== Exercise ==
Locate the lines of the listing below that hold "dielectric", then copy each of them.

== Recorded data ==
>>
Formula	Symmetry	Case	Theory	Remark	Result
FeTeO4	Pnma	-	ML-r²SCAN+U and HSE06	-	static dielectric constant ε_0 11.5
BaY2MgO5	#14	-	ML-r2SCAN	-	high-frequency dielectric constant 3.96
Gd3Cu4Ge4	Immm	(001) surface	ML-r2SCAN	-	electron work function 3.11 eV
<<
== Solution ==
FeTeO4	Pnma	-	ML-r²SCAN+U and HSE06	-	static dielectric constant ε_0 11.5
BaY2MgO5	#14	-	ML-r2SCAN	-	high-frequency dielectric constant 3.96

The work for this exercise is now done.